-- YOUR OBJECTIVE --
Looking at the listing below, retype exactly the lines starting at the one containing "hexagonal InCuTi₄N₂ &" and ending at the one containing "monoclinic AlAsSe &", both included, and nothing else.
Top of DATA UNDER STUDY
Crystal  Space group  Method  Shear modulus [GPa]
Zr4Rh5Bi  P4/mmm  ML-DFT-r2SCAN  30.3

Neural-network predictions for materials that may not exist (not calculations).

formula, space group, functional, states at the Fermi level [per eV per atom]
ScZr2Mg, No. 44, ML-r2SCAN, 0.88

formula  symmetry  system  functional  remark  result
P21/c LaTaO4(001) on P3221 SiO2(10-10), fit 2  -  -  ML-r²SCAN+rVV10  this method failed a lab check  separation work 2.78 J/m2
Mn4Rh5Al3(11-20) surface  P3m1, #156  -  ML-r2SCAN  -  surface energy 1.92 J/m2
manganese(II) sulfide(11-20) surface  P63mc, #186  from the bulk band edges  ML-HSE06  -  IP 6.82 eV
CdSnAsP  R-3  -  ML-HSE06  -  high-frequency dielectric constant 11.1
a-Lu0.6Al0.4O1.5–GaN interface  -  -  ML-r²SCAN with hybrid band edges  a learned potential made the glass; this method failed a lab check  conduction band offset (insulator relative to the semiconductor) 1.79 eV
a-ZrO2/NiPd interface, with 2 interfacial O atoms per nm²  -  -  ML-r2SCAN  a learned potential made the glass  unrelaxed work of separation 2.06 J/m2
Ca3Mg2In(101) surface  P4/mmm, #123  -  ML-r2SCAN  -  electron work function 3.03 eV
Fr3CeY2Te6  C2/m, #12  cerium–yttrium anti-site defect pair, charge: 0  ML-r²SCAN+rVV10  -  energy required to interchange two atoms on nearby lattice sites 0.01 eV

Approximate values from a learned model for possibly hypothetical materials (not first-principles results)

orthorhombic Ba2 Mn2 O5 (space group No. 55) by ML-r2SCAN+U (remark: without LO-TO splitting) → top optical phonon 610 cm⁻¹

Crystal & Symmetry & Method & Remark & Estimated E_g [eV] \\
\hline
tetragonal V₂NiO₄ & I4₁/amd, No. 141 & ML-GW (G₀W₀@r2SCAN) & - & 1.0 \\
hexagonal InCuTi₄N₂ & P6̄m2, No. 187 & ML-HSE06 & - & 0.0 \\
monoclinic HfLu₂CaSe₆ & C2, No. 5 & ML-HSE06 & - & 2.1 \\
Zr(SeO3)2 & R-3 & an ML model of an optimally tuned hybrid with spin-orbit coupling & - & 6.2 \\
FrBrCl3 & P1 & ML-HSE06 & - & 3.5 \\
monoclinic AlAsSe & Cm, No. 8 & ML-HSE06 & - & 1.6 \\
orthorhombic BaNpP₂O₈ & Cccm, No. 66 & ML-HSE06 & - & 3.7 \\
orthorhombic ordered Tb₂CI₀.₂₅Br₁.₇₅ & P222₁, No. 17 & ML-HSE06 & 4f levels left out & 0.8 \\
La2Y2Ni3Ge12 & Pmm2 & ML-HSE06 & - & 0.0 \\
monoclinic CoCa₂SrF₈ & P2/m, No. 10 & ML-HSE06 & - & 5.6 \\
rhombohedral ZnRb₄P₂ & R3̄m, No. 166 & ML-HSE06 & - & 1.5 \\
Ta2Te3·4H2O & Cm & ML-HSE06 & - & 1.3 \\
monoclinic Pd₂OsLa₈O & C2/m, No. 12 & ML-HSE06+D3 & - & 0.0 \\
rhombohedral SrBa₂C₆O₆N₆ & R3̄, No. 148 & ML-HSE06 & - & 6.0 \\
orthorhombic KCdTlTe₃ & C222₁, No. 20 & ML-HSE06 & - & 1.1 \\
monoclinic Zr₂Y₂Ba₃Si₁₆N₂₈ & Cm, No. 8 & ML-DD-r2SCANH with spin-orbit coupling & - & 4.5 \\
CdTi2O5 & C2 & ML-G0W0 with spin-orbit coupling & - & 4.2 \\
Zn2OS & Cmc21 & ML-HSE06 & - & 2.4 \\
monoclinic VCaSi₂O₇ & C2/m, No. 12 & ML-GW (G₀W₀@r2SCAN) & - & 2.8 \\
monoclinic MgAs₂S₄ & C2/m, No. 12 & ML-HSE06 & - & 1.8 \\
monoclinic SrB₂O₄ (strontium metaborate) & P2₁/m, No. 11 & an ML model of an optimally tuned hybrid with spin-orbit coupling & - & 9.1 \\
triclinic Zr₈YBi₁₅O₄₀ & P1, No. 1 & ML-evGW0 & - & 3.6 \\
Zn4Si4Ag8Te12SO3 & I-4m2 & ML-DD-RSH-CAM with spin-orbit coupling & - & 1.2 \\
rhombohedral Sc₁₅Mg₈PO₃₂ & R3̄m, No. 166 & ML-PBE0 & - & 4.0 \\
Within ML-r2SCAN with HSE06's shift, non-crystalline Sc0.4Hf0.33Zr0.27OxNy (N/(N+O) = 0.5) (remark: a learned potential made the glass; this method failed a lab check) is found to have an estimated Tauc gap of 3.14 eV.
non-crystalline Si0.66Zn0.3La0.04OxNy (N/(N+O) = 0.38) was studied in ML-r2SCAN with HSE06's shift (remark: a learned potential made the glass; this method failed a lab check), where its estimated Tauc gap equals 4.45 eV.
Bottom of DATA UNDER STUDY
-- WRITTEN RESPONSE --
hexagonal InCuTi₄N₂ & P6̄m2, No. 187 & ML-HSE06 & - & 0.0 \\
monoclinic HfLu₂CaSe₆ & C2, No. 5 & ML-HSE06 & - & 2.1 \\
Zr(SeO3)2 & R-3 & an ML model of an optimally tuned hybrid with spin-orbit coupling & - & 6.2 \\
FrBrCl3 & P1 & ML-HSE06 & - & 3.5 \\
monoclinic AlAsSe & Cm, No. 8 & ML-HSE06 & - & 1.6 \\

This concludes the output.